Could you copy, exactly as written, every line from the first line of the records through the one containing "Al 7.075 8.514 13.871"?

▶ [Data to examine]:
*****

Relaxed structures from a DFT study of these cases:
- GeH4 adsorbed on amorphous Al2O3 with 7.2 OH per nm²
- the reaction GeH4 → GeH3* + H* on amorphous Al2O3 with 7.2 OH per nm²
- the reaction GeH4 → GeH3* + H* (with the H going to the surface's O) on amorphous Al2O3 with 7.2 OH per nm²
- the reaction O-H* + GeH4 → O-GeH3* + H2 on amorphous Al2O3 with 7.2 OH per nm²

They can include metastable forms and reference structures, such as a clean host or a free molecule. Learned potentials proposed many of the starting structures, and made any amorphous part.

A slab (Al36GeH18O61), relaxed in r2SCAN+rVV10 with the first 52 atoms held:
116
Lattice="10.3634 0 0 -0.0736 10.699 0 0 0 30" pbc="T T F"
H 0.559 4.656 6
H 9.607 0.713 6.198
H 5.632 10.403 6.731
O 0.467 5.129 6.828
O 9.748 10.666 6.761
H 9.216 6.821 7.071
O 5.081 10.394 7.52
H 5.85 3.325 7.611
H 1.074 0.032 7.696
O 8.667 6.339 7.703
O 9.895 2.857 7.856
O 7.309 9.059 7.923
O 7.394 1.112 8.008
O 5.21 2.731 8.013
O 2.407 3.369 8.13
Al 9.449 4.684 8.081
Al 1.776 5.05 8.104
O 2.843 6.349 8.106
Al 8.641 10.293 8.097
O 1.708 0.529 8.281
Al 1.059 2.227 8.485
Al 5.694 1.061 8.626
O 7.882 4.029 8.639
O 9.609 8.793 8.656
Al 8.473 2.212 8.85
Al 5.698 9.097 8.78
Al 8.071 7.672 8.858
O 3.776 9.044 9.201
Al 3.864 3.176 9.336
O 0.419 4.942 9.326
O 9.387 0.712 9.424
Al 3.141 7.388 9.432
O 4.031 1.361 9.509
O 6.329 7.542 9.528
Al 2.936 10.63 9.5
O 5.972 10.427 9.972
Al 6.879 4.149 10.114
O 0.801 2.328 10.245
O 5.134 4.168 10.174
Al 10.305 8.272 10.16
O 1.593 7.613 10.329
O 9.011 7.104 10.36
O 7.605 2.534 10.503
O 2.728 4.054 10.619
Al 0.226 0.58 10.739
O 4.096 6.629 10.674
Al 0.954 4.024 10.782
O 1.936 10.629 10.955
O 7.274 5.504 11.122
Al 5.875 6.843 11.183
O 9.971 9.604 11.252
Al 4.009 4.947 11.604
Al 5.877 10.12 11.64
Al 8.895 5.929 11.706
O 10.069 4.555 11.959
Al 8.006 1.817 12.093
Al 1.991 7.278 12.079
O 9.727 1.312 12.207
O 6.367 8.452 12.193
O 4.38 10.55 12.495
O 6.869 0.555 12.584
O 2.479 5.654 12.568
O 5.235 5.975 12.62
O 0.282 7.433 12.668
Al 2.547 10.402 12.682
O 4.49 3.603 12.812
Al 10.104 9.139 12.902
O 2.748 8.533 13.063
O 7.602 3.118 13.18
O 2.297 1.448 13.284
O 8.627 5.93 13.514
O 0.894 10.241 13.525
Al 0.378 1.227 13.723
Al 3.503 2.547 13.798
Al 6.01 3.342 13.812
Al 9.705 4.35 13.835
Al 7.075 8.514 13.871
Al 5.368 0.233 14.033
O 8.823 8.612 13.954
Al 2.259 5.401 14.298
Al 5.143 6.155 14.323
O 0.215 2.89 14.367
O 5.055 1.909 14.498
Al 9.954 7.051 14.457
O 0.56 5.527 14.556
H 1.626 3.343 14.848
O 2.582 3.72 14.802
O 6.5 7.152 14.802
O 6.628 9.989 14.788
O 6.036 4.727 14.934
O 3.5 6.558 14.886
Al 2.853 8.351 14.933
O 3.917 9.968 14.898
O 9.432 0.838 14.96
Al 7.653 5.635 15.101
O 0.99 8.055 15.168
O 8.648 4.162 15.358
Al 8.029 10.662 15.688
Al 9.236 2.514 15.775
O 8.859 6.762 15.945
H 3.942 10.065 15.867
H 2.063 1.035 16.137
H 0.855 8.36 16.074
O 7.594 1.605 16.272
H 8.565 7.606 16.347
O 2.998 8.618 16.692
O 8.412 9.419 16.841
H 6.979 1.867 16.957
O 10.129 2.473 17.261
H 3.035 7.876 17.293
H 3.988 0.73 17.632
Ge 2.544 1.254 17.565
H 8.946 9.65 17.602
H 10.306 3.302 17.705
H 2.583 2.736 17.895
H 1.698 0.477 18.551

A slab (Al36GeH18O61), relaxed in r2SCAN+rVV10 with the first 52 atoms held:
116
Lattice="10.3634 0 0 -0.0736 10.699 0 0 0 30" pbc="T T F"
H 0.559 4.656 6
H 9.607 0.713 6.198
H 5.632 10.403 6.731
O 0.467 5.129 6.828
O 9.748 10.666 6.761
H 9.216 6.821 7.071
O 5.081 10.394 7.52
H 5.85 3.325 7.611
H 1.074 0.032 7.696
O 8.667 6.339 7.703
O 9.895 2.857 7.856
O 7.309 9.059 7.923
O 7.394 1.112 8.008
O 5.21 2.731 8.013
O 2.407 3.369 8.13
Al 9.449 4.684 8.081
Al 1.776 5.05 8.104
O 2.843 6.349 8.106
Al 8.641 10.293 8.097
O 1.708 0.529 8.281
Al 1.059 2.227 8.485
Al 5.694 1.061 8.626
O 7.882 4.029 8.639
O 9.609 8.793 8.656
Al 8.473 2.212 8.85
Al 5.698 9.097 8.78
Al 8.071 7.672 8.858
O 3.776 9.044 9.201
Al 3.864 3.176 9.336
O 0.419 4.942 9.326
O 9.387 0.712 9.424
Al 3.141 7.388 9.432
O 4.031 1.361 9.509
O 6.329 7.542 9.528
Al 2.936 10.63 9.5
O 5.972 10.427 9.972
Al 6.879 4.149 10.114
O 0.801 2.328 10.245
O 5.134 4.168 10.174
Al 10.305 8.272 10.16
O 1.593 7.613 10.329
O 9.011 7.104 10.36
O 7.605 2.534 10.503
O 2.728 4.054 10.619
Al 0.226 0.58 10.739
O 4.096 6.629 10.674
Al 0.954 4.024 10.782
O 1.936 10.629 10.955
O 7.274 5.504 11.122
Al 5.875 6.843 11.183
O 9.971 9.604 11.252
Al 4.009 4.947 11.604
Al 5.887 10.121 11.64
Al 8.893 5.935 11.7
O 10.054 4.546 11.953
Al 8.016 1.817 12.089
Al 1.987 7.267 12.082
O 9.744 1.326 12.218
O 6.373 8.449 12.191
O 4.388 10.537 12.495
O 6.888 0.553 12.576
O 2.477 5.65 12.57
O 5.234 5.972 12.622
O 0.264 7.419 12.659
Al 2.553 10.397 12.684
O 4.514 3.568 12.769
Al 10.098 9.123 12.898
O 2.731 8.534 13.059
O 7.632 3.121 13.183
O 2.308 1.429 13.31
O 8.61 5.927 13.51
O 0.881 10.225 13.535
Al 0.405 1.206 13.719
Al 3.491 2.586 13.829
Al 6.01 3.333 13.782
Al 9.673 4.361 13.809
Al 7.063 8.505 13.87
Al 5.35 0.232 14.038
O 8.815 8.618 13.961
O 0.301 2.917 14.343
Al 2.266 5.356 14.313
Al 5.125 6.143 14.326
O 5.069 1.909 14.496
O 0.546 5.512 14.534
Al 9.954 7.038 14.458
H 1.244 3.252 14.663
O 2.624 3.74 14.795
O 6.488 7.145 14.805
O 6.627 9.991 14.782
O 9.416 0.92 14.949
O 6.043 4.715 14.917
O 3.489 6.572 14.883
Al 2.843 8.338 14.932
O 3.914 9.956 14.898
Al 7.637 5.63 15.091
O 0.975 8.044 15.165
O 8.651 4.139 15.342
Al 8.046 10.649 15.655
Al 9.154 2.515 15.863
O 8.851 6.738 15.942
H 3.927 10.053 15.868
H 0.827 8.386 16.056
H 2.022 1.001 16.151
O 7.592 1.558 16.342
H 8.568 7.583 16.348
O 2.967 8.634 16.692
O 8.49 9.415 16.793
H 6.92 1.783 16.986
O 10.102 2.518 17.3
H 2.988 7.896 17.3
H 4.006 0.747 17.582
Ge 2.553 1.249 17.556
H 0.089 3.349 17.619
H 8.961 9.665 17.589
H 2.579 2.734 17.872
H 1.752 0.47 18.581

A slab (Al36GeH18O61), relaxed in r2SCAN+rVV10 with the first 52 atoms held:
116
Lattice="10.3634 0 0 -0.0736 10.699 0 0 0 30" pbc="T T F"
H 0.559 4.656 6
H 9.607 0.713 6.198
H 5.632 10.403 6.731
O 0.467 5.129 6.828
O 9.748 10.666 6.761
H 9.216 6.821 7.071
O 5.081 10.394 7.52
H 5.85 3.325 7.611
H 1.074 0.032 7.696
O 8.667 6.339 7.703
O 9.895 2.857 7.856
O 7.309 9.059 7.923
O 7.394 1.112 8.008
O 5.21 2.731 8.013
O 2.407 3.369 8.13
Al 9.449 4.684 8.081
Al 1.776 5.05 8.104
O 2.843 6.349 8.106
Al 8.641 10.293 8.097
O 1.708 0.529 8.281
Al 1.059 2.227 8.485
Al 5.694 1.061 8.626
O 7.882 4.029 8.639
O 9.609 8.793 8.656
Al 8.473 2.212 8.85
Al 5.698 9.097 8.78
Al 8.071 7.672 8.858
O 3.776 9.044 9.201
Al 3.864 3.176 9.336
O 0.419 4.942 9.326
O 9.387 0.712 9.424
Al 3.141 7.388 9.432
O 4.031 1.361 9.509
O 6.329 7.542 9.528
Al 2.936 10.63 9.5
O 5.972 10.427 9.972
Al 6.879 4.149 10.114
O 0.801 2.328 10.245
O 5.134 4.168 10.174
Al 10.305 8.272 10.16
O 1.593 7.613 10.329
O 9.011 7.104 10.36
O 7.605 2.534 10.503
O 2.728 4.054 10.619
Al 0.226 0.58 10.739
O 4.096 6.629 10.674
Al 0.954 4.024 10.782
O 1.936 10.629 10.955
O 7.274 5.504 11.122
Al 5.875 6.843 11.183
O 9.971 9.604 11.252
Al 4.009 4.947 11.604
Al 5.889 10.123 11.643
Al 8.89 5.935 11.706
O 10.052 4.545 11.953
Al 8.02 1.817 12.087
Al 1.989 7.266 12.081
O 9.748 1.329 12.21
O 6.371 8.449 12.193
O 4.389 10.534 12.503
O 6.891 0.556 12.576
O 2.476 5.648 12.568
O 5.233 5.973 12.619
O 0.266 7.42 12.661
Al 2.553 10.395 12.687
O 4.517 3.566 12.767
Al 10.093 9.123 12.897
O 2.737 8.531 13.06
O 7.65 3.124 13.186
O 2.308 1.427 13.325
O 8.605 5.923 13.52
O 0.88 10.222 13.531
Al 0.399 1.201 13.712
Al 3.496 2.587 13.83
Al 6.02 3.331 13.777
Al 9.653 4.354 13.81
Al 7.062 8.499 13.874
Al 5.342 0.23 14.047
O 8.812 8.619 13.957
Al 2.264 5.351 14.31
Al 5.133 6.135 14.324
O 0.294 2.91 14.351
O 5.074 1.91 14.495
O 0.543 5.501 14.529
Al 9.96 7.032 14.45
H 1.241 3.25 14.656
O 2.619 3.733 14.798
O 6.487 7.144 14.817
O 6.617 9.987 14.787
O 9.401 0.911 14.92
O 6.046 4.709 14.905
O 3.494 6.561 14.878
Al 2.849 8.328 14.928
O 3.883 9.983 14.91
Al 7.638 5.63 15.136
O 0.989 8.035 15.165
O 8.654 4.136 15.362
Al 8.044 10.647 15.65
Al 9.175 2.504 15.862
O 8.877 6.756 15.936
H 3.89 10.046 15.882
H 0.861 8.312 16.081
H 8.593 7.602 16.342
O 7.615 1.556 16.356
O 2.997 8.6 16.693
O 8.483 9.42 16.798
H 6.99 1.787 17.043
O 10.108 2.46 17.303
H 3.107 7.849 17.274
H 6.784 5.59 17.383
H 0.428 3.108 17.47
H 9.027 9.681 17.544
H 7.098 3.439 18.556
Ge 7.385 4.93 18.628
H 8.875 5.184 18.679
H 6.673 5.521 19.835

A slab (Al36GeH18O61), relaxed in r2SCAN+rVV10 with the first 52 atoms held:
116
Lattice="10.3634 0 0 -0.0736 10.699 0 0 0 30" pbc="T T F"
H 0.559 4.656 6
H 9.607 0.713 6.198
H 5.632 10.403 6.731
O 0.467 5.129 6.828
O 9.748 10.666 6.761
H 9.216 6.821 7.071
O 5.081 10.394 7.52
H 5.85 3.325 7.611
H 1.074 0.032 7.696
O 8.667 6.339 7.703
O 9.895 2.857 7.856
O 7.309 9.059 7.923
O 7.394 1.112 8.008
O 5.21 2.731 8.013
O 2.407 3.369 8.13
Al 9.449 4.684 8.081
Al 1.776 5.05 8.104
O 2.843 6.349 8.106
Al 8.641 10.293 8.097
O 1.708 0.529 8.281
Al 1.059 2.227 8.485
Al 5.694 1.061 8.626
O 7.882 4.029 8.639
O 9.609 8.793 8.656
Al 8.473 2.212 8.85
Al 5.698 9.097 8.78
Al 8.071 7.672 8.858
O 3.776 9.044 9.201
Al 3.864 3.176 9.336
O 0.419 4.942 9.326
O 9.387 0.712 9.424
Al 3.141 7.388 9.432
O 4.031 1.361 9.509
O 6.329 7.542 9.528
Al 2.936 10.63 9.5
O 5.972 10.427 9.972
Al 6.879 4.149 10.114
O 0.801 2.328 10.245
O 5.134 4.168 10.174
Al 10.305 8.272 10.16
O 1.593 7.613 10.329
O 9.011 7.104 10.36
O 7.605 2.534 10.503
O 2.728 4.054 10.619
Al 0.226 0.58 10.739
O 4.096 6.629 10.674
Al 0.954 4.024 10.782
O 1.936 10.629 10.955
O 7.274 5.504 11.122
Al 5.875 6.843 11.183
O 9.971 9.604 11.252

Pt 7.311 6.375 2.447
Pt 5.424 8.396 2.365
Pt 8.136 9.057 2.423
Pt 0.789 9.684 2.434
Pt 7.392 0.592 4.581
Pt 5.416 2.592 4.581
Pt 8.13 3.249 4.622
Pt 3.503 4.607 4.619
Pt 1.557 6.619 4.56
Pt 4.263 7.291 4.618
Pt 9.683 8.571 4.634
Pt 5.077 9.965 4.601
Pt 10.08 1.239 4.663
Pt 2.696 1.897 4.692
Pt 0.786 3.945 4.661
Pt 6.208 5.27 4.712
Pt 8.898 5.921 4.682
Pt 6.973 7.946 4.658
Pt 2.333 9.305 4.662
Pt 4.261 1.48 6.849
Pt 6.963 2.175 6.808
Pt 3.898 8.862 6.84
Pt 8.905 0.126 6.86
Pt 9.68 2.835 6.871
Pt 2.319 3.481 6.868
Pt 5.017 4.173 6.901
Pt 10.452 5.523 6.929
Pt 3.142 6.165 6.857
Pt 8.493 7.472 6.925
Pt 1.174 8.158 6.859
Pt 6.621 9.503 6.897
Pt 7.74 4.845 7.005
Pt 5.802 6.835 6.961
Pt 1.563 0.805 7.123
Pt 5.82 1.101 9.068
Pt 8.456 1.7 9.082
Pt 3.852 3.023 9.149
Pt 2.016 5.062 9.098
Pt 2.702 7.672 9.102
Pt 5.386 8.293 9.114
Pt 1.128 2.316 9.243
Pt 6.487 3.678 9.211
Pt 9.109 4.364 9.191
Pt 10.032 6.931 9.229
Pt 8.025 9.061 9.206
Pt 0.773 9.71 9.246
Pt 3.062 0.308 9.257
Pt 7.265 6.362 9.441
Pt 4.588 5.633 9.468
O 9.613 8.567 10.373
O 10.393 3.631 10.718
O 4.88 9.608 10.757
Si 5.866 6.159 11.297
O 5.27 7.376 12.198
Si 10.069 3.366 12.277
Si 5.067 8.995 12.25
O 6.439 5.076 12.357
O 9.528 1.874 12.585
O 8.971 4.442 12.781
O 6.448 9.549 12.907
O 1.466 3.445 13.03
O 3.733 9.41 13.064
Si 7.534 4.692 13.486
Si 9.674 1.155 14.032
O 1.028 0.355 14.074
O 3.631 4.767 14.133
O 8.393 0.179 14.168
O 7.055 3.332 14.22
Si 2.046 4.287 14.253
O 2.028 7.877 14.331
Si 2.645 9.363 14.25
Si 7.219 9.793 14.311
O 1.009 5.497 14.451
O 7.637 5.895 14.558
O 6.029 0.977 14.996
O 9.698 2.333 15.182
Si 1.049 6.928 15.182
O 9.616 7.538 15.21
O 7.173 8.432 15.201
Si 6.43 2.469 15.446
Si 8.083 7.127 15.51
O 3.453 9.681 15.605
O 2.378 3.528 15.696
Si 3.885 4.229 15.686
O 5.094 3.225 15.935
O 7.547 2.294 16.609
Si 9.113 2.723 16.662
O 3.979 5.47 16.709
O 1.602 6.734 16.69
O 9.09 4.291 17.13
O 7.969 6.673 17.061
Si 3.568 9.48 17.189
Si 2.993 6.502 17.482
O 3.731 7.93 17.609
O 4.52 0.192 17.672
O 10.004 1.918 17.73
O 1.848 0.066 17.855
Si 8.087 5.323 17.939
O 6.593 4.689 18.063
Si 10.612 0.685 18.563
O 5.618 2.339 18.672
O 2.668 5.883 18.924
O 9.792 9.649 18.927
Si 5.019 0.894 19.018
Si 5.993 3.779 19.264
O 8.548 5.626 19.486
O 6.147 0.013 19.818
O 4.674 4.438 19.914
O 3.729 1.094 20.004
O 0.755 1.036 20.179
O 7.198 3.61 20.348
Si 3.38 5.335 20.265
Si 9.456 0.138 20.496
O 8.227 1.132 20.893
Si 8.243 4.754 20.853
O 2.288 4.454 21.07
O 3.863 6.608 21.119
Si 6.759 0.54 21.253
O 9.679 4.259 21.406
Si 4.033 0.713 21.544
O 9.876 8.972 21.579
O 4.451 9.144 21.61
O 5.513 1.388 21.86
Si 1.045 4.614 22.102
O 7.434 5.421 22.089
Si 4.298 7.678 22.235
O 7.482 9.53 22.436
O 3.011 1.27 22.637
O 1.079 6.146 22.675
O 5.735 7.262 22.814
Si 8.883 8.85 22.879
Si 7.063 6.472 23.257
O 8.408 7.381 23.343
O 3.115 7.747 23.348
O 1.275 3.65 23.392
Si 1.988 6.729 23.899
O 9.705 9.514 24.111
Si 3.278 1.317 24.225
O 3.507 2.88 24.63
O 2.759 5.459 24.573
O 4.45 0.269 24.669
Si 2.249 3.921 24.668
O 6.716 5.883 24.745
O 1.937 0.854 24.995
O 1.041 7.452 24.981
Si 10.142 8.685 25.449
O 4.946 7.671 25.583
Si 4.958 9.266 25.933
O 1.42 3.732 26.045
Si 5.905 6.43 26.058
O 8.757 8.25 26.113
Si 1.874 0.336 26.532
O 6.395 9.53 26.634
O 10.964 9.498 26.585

*****

▶ [Exercise solution]:
Relaxed structures from a DFT study of these cases:
- GeH4 adsorbed on amorphous Al2O3 with 7.2 OH per nm²
- the reaction GeH4 → GeH3* + H* on amorphous Al2O3 with 7.2 OH per nm²
- the reaction GeH4 → GeH3* + H* (with the H going to the surface's O) on amorphous Al2O3 with 7.2 OH per nm²
- the reaction O-H* + GeH4 → O-GeH3* + H2 on amorphous Al2O3 with 7.2 OH per nm²

They can include metastable forms and reference structures, such as a clean host or a free molecule. Learned potentials proposed many of the starting structures, and made any amorphous part.

A slab (Al36GeH18O61), relaxed in r2SCAN+rVV10 with the first 52 atoms held:
116
Lattice="10.3634 0 0 -0.0736 10.699 0 0 0 30" pbc="T T F"
H 0.559 4.656 6
H 9.607 0.713 6.198
H 5.632 10.403 6.731
O 0.467 5.129 6.828
O 9.748 10.666 6.761
H 9.216 6.821 7.071
O 5.081 10.394 7.52
H 5.85 3.325 7.611
H 1.074 0.032 7.696
O 8.667 6.339 7.703
O 9.895 2.857 7.856
O 7.309 9.059 7.923
O 7.394 1.112 8.008
O 5.21 2.731 8.013
O 2.407 3.369 8.13
Al 9.449 4.684 8.081
Al 1.776 5.05 8.104
O 2.843 6.349 8.106
Al 8.641 10.293 8.097
O 1.708 0.529 8.281
Al 1.059 2.227 8.485
Al 5.694 1.061 8.626
O 7.882 4.029 8.639
O 9.609 8.793 8.656
Al 8.473 2.212 8.85
Al 5.698 9.097 8.78
Al 8.071 7.672 8.858
O 3.776 9.044 9.201
Al 3.864 3.176 9.336
O 0.419 4.942 9.326
O 9.387 0.712 9.424
Al 3.141 7.388 9.432
O 4.031 1.361 9.509
O 6.329 7.542 9.528
Al 2.936 10.63 9.5
O 5.972 10.427 9.972
Al 6.879 4.149 10.114
O 0.801 2.328 10.245
O 5.134 4.168 10.174
Al 10.305 8.272 10.16
O 1.593 7.613 10.329
O 9.011 7.104 10.36
O 7.605 2.534 10.503
O 2.728 4.054 10.619
Al 0.226 0.58 10.739
O 4.096 6.629 10.674
Al 0.954 4.024 10.782
O 1.936 10.629 10.955
O 7.274 5.504 11.122
Al 5.875 6.843 11.183
O 9.971 9.604 11.252
Al 4.009 4.947 11.604
Al 5.877 10.12 11.64
Al 8.895 5.929 11.706
O 10.069 4.555 11.959
Al 8.006 1.817 12.093
Al 1.991 7.278 12.079
O 9.727 1.312 12.207
O 6.367 8.452 12.193
O 4.38 10.55 12.495
O 6.869 0.555 12.584
O 2.479 5.654 12.568
O 5.235 5.975 12.62
O 0.282 7.433 12.668
Al 2.547 10.402 12.682
O 4.49 3.603 12.812
Al 10.104 9.139 12.902
O 2.748 8.533 13.063
O 7.602 3.118 13.18
O 2.297 1.448 13.284
O 8.627 5.93 13.514
O 0.894 10.241 13.525
Al 0.378 1.227 13.723
Al 3.503 2.547 13.798
Al 6.01 3.342 13.812
Al 9.705 4.35 13.835
Al 7.075 8.514 13.871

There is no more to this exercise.